* _ABOUT THIS EXERCISE_: The entries below contain a stretch that opens with the line containing "First-principles data" and closes with the line containing "Within r2SCAN+rVV10, C20H16Cl4Cu4As4"; set down that stretch exactly, both ends included, and nothing else.

* _RECORD EXTRACTS_:
=== Begin Enclosure ===
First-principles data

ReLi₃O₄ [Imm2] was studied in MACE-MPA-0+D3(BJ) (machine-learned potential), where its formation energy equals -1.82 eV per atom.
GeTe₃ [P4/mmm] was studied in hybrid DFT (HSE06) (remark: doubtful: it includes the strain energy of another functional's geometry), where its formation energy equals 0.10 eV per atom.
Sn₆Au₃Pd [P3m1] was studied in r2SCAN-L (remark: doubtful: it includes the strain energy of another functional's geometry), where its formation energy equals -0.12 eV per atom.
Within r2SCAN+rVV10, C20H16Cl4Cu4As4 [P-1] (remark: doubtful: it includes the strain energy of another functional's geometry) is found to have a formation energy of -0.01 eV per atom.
=== End Enclosure ===
=== Begin Enclosure ===
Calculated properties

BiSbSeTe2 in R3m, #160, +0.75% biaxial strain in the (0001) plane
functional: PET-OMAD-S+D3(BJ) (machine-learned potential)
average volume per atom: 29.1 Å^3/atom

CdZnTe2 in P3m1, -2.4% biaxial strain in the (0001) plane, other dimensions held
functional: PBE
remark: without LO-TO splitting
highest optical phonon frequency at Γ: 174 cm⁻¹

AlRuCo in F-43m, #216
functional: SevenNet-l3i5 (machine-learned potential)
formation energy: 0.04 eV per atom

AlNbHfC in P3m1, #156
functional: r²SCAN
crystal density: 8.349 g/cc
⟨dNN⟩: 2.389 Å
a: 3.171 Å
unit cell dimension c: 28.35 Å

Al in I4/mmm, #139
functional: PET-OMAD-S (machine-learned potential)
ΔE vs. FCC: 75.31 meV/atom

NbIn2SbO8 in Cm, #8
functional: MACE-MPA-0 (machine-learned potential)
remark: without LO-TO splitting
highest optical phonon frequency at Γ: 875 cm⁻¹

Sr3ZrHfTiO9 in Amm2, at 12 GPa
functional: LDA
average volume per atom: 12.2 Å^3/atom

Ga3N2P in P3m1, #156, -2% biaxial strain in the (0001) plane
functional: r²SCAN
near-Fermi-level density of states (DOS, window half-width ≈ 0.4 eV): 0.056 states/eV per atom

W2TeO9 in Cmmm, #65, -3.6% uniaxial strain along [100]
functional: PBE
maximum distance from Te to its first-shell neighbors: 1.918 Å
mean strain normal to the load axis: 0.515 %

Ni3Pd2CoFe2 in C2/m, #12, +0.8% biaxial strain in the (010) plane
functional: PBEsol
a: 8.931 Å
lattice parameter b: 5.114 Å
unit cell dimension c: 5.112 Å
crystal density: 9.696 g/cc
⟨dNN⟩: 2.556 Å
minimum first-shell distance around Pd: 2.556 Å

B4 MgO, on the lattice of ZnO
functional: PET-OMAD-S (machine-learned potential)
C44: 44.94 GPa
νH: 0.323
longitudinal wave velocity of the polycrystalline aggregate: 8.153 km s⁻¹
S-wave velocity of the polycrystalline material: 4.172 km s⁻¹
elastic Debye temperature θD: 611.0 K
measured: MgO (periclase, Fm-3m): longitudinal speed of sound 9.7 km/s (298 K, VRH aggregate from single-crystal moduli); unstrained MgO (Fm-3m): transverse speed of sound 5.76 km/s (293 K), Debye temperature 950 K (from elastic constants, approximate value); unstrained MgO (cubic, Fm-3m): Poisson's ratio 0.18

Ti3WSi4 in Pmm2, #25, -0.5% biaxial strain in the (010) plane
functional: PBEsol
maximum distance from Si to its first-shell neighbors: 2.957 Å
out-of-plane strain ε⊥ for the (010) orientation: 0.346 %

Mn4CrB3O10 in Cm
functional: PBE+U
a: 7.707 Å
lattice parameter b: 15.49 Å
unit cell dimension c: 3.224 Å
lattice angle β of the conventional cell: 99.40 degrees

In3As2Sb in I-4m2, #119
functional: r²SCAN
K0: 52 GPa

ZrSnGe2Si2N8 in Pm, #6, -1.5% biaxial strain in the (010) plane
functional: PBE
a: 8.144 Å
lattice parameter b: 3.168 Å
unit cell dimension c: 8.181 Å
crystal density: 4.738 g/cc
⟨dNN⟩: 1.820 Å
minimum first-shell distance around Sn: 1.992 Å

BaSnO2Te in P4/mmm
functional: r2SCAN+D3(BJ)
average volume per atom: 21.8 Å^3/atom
=== End Enclosure ===
* _RESPONSE BOX_:
First-principles data

ReLi₃O₄ [Imm2] was studied in MACE-MPA-0+D3(BJ) (machine-learned potential), where its formation energy equals -1.82 eV per atom.
GeTe₃ [P4/mmm] was studied in hybrid DFT (HSE06) (remark: doubtful: it includes the strain energy of another functional's geometry), where its formation energy equals 0.10 eV per atom.
Sn₆Au₃Pd [P3m1] was studied in r2SCAN-L (remark: doubtful: it includes the strain energy of another functional's geometry), where its formation energy equals -0.12 eV per atom.
Within r2SCAN+rVV10, C20H16Cl4Cu4As4 [P-1] (remark: doubtful: it includes the strain energy of another functional's geometry) is found to have a formation energy of -0.01 eV per atom.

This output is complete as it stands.